### EXERCISE REQUIREMENTS:
Include in the output the line containing "The entry for" and each subsequent line of the records, through the end, transcribed exactly. Add nothing else.

Dataset records
These calculated values have been blurred a little, so none is exact.

The approximate hybrid DFT (HSE06) data give the transition level above valence band (+1/0) for B on Ga's site next to S on As's site in zinc-blende GaAs (F-43m) as about 1.52 eV.
Method: approximate PBE0; property: transition level above valence band (+1/-1); structure: V_O–N_O in theta-Al₂O₃; value: 4.0 eV.
According to approximate PBE0, the transition level above valence band (+2/0) for V_Al–Mg_Al in AlN (remark: Mg_Al–v_Al(+2) can rearrange into a lower defect; the host may rearrange around Mg_Al–v_Al(+2); Mg_Al–v_Al can rearrange into a lower defect) equals about 0.7 eV.
For V_Ge–P_Ge in alpha-quartz GeO₂ (remark: the host may rearrange around P_Ge–v_Ge(0); P_Ge–v_Ge can rearrange into a lower defect), we find the approximate hybrid DFT (HSE06) transition level above valence band (0/-1) to be 3.2 eV.
Based on approximate PBE0, the transition level above valence band (-2/-3) for Ti_Hf–Ba_Hf in monoclinic HfO₂ (P2₁/c) is estimated at about 4.92 eV.
For Hᵢ–V_Si in O₄SiZr (I4₁/amd) (remark: the host may rearrange around v_Si–H_i(+1); the host may rearrange around v_Si–H_i(0)), approximate PBE0 gives the transition level above valence band (+1/0) as about 2.22 eV.
If approximate PBE0 is used for V_B–Mg_B in BN (F4̄3m) (remark: Mg_B–v_B(-4) may not be converged; Mg_B–v_B can rearrange into a lower defect), the resulting transition level above valence band (-3/-4) is 6.01 eV.
Next is Ga_Hf–C_O in ordered Hf₀.₅Zr₀.₅O₂ (Pc, ordered alloy), where approximate hybrid DFT (HSE06) puts the transition level above valence band (+1/-3) at about 3.6 eV.
The approximate hybrid DFT (HSE06) value of the transition level above valence band (-1/-2) for Al on Si's site next to N on O's site in Si2N2O (Cmc21) is about 4.0 eV.
Approximate PBE0 puts the transition level above valence band (+1/0) for Zn_In–F_O in cubic In₂O₃ at 1.11 eV.
The entry for Oᵢ–Hᵢ in ordered Hf₀.₅Zr₀.₅O₂ (Pc, ordered alloy) records the approximate DFT (r2SCAN) transition level above valence band (+2/+1) as about -0.33 eV.
For reference, the approximate DFT (r2SCAN) transition level above valence band (+1/0) for C_N–Al_Si in β-N₄Si₃ is about -0.1 eV.
The predicted transition level above valence band (+2/+1) for V_O–Zr_Sc in C-type O₃Sc₂, using approximate hybrid DFT (HSE06), is about 3.20 eV.

Estimates for ideal, clean interfaces

Calculations on P4/mmm CuAu (001) on R-3m AgScO₂ (01-12) with estimated r²SCAN+rVV10 (remark: this method failed a lab check: work of separation) yield a W_sep of 1.73 J/m2.

Calculations on P-3m1 BaMg₂Bi₂ (0001) on F-43m BeS (110) with estimated r²SCAN+rVV10 yield a W_sep of 0.35 J/m2.

With estimated r²SCAN+rVV10, we obtain for P6₃/mmc Sr (0001) on Fddd RuGa₂ (001) (remark: this method failed a lab check: work of separation) a W_sep of 2.13 J/m2.

Calculations on C2/m CuAl (001) on P4/mbm YB₄ (100) with estimated r²SCAN+rVV10 yield a W_sep of 2.58 J/m2.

### ANSWER BOX:
The entry for Oᵢ–Hᵢ in ordered Hf₀.₅Zr₀.₅O₂ (Pc, ordered alloy) records the approximate DFT (r2SCAN) transition level above valence band (+2/+1) as about -0.33 eV.
For reference, the approximate DFT (r2SCAN) transition level above valence band (+1/0) for C_N–Al_Si in β-N₄Si₃ is about -0.1 eV.
The predicted transition level above valence band (+2/+1) for V_O–Zr_Sc in C-type O₃Sc₂, using approximate hybrid DFT (HSE06), is about 3.20 eV.

Estimates for ideal, clean interfaces

Calculations on P4/mmm CuAu (001) on R-3m AgScO₂ (01-12) with estimated r²SCAN+rVV10 (remark: this method failed a lab check: work of separation) yield a W_sep of 1.73 J/m2.

Calculations on P-3m1 BaMg₂Bi₂ (0001) on F-43m BeS (110) with estimated r²SCAN+rVV10 yield a W_sep of 0.35 J/m2.

With estimated r²SCAN+rVV10, we obtain for P6₃/mmc Sr (0001) on Fddd RuGa₂ (001) (remark: this method failed a lab check: work of separation) a W_sep of 2.13 J/m2.

Calculations on C2/m CuAl (001) on P4/mbm YB₄ (100) with estimated r²SCAN+rVV10 yield a W_sep of 2.58 J/m2.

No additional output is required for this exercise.